WHAT TO DO: Only one span of the listing below is wanted: the lines from the one with "According to r2SCAN+U and HSE06, BaMnF5" through the one with "At the r2SCAN+U", reproduced exactly, both ends kept.

━━━━━━━━━━━━━━━━

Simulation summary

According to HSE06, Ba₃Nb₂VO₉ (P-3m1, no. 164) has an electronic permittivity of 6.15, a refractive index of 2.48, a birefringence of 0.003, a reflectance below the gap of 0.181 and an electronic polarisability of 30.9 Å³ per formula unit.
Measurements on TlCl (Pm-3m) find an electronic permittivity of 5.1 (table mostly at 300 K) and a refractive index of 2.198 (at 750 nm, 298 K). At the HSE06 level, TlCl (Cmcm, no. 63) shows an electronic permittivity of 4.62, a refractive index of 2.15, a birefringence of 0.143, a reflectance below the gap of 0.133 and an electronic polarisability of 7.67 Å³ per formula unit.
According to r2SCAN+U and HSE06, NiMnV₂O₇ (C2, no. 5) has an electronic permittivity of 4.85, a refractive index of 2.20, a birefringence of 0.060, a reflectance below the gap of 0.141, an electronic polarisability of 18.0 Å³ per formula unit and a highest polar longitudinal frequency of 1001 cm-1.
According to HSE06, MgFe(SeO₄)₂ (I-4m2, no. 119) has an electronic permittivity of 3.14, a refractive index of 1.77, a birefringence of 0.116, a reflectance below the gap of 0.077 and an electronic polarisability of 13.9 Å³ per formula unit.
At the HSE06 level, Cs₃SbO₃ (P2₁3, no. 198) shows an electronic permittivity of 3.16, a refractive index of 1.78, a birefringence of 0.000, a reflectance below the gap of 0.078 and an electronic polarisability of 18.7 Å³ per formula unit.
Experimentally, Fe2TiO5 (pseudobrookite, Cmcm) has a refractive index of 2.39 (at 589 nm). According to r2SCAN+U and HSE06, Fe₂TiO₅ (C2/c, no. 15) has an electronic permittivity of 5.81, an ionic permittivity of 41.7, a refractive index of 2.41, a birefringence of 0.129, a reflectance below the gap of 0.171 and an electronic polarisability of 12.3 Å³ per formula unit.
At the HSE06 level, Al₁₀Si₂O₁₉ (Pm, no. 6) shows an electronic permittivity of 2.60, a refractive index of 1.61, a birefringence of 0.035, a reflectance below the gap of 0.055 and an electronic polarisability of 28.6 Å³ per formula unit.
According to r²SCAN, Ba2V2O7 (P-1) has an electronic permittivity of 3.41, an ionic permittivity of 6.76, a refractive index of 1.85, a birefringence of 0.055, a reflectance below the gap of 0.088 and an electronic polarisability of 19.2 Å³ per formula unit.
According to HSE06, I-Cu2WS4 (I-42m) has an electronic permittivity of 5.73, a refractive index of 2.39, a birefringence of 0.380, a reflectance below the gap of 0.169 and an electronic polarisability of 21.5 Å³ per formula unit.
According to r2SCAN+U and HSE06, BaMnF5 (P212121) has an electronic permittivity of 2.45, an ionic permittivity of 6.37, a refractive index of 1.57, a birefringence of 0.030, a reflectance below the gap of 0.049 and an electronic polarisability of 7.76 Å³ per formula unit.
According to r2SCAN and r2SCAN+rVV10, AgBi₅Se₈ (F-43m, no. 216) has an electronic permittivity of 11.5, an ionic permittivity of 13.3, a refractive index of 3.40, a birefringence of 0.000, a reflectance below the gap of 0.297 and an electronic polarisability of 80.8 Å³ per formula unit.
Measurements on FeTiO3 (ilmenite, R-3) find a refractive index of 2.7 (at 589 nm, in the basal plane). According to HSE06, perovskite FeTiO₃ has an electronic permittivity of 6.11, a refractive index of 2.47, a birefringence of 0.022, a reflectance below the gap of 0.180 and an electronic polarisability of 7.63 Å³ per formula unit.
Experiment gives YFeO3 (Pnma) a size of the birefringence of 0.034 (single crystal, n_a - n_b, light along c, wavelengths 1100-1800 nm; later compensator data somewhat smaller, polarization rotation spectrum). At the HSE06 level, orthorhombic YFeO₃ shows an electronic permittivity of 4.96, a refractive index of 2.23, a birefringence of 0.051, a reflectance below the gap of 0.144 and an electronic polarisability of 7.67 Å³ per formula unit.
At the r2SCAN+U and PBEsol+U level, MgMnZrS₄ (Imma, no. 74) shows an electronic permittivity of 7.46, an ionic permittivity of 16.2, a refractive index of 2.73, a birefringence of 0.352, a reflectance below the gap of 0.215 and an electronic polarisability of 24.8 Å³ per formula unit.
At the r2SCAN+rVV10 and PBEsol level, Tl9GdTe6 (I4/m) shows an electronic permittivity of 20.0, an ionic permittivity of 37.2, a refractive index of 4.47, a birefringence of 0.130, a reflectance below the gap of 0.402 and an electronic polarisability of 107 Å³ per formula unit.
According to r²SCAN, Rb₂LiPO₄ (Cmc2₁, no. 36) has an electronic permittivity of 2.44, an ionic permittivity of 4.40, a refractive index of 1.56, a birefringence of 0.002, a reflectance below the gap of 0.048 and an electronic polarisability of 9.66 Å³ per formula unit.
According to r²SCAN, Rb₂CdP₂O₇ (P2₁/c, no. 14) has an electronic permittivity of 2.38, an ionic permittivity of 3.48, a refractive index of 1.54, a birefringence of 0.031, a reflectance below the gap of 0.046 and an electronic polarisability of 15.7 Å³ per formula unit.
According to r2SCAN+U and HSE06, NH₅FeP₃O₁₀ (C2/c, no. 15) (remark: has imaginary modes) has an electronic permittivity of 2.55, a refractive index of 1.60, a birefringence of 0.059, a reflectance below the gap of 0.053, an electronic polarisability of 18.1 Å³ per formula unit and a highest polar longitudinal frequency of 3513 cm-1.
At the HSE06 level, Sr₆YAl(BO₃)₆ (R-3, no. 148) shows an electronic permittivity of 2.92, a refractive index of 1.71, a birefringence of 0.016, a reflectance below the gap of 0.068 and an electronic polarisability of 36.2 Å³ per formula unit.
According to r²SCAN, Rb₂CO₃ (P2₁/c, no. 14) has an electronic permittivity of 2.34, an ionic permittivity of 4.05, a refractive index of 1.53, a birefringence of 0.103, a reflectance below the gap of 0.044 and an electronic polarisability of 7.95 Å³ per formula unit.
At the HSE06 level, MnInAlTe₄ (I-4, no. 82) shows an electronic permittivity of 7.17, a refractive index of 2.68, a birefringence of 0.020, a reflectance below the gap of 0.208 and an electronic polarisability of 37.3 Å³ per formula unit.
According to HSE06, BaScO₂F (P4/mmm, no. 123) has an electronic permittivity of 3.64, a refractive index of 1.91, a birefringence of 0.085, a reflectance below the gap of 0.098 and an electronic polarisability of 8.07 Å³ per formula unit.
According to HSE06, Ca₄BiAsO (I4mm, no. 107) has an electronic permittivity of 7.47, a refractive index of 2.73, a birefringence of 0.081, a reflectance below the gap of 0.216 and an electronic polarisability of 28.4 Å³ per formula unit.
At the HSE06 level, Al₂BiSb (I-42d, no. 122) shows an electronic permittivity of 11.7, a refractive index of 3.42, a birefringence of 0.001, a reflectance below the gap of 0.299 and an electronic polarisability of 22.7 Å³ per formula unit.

━━━━━━━━━━━━━━━━

EXERCISE RESULT:
According to r2SCAN+U and HSE06, BaMnF5 (P212121) has an electronic permittivity of 2.45, an ionic permittivity of 6.37, a refractive index of 1.57, a birefringence of 0.030, a reflectance below the gap of 0.049 and an electronic polarisability of 7.76 Å³ per formula unit.
According to r2SCAN and r2SCAN+rVV10, AgBi₅Se₈ (F-43m, no. 216) has an electronic permittivity of 11.5, an ionic permittivity of 13.3, a refractive index of 3.40, a birefringence of 0.000, a reflectance below the gap of 0.297 and an electronic polarisability of 80.8 Å³ per formula unit.
Measurements on FeTiO3 (ilmenite, R-3) find a refractive index of 2.7 (at 589 nm, in the basal plane). According to HSE06, perovskite FeTiO₃ has an electronic permittivity of 6.11, a refractive index of 2.47, a birefringence of 0.022, a reflectance below the gap of 0.180 and an electronic polarisability of 7.63 Å³ per formula unit.
Experiment gives YFeO3 (Pnma) a size of the birefringence of 0.034 (single crystal, n_a - n_b, light along c, wavelengths 1100-1800 nm; later compensator data somewhat smaller, polarization rotation spectrum). At the HSE06 level, orthorhombic YFeO₃ shows an electronic permittivity of 4.96, a refractive index of 2.23, a birefringence of 0.051, a reflectance below the gap of 0.144 and an electronic polarisability of 7.67 Å³ per formula unit.
At the r2SCAN+U and PBEsol+U level, MgMnZrS₄ (Imma, no. 74) shows an electronic permittivity of 7.46, an ionic permittivity of 16.2, a refractive index of 2.73, a birefringence of 0.352, a reflectance below the gap of 0.215 and an electronic polarisability of 24.8 Å³ per formula unit.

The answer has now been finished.